WORK REQUEST: Return the lines exactly as they stand, from the first of the material through the line containing "Its self-consistent runs, the".

──────

# A search for the full decomposition for F1-1: K3RbV8Ag3AuO24

Its self-consistent runs, the preliminary ones and those for corrections included. Energies and band edges depend on the cutoff and k-points, and different programs and functionals share no zero
| Program | Functional | Cutoff (eV) | Cell | Å³/atom | k-points | Energy (eV) | Pressure (GPa) | Largest force (eV/Å) |
| --- | --- | --- | --- | --- | --- | --- | --- | --- |
| VASP | r2scan+rvv10 (spin) | 500 | Ag2Au2O4 | 14.526 | 18 | −161.27386 |  | 0.0657 |
| VASP | r2scan+rvv10 | 600 | Ag2Au2O4 | 14.085 | 11 | −161.33300 | 0.041 | 0.0013 |
| VASP | r2scan+rvv10 | 600 | Ag2Au2O4 | 14.103 | 18 | −161.32887 | −0.028 | 0.0041 |
| VASP | r2scan+rvv10 | 600 | Ag2Au2O4 | 14.103 | 66 | −161.33318 | −0.001 | 0.0076 |
| VASP | r2scan+rvv10 | 600 | Ag2Au2O4 | 14.103 | 63 | −161.33326 | 0.000 | 0.0076 |
| VASP | r2scan+rvv10 (spin) | 500 | V4Ag4O12 | 12.446 | 9 | −245.12020 |  | 0.6026 |
| VASP | r2scan+rvv10 | 600 | V4Ag4O12 | 12.219 | 6 | −245.32517 | 0.113 | 0.0367 |
| VASP | r2scan+rvv10 | 600 | V4Ag4O12 | 12.219 | 33 | −245.32149 | 0.077 | 0.0368 |
| VASP | r2scan+rvv10 (spin) | 500 | K3V5O14 | 14.844 | 8 | −240.78614 |  | 0.8259 |
| VASP | r2scan+rvv10 | 600 | K3V5O14 | 14.301 | 6 | −240.95703 | −0.049 | 0.0113 |
| VASP | r2scan+rvv10 | 600 | K3V5O14 | 14.301 | 16 | −240.95821 | −0.031 | 0.0108 |
| VASP | r2scan+rvv10 (spin) | 500 | Rb3V5O14 | 15.825 | 8 | −264.05617 |  | 0.8256 |
| VASP | r2scan+rvv10 | 600 | Rb3V5O14 | 15.197 | 4 | −264.22928 | −0.039 | 0.0121 |
| VASP | r2scan+rvv10 | 600 | Rb3V5O14 | 15.197 | 16 | −264.22992 | −0.022 | 0.0150 |
| VASP | r2scan+rvv10 (spin) | 500 | K2V4Ag2O12 | 14.978 | 9 | −230.82541 |  | 0.5383 |
| VASP | r2scan+rvv10 | 600 | K2V4Ag2O12 | 14.632 | 6 | −231.00874 | −0.023 | 0.0304 |
| VASP | r2scan+rvv10 | 600 | K2V4Ag2O12 | 14.632 | 24 | −231.00837 | −0.032 | 0.0303 |
| VASP | r2scan+rvv10 (spin) | 500 | Au1V8 | 13.632 | 11 | −176.37109 |  | 0.0915 |
| VASP | r2scan+rvv10 | 600 | Au1V8 | 13.548 | 15 | −176.46699 | −0.001 | 0.0014 |
| VASP | r2scan+rvv10 (spin) | 500 | Au1V8 | 13.548 | 29 | −176.33494 |  | 0.0632 |
| VASP | r2scan+rvv10 | 500 | Au1V8 | 13.548 | 29 | −176.33494 |  | 0.0620 |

──────

SOLUTION TO THIS TASK:
# A search for the full decomposition for F1-1: K3RbV8Ag3AuO24

Its self-consistent runs, the preliminary ones and those for corrections included. Energies and band edges depend on the cutoff and k-points, and different programs and functionals share no zero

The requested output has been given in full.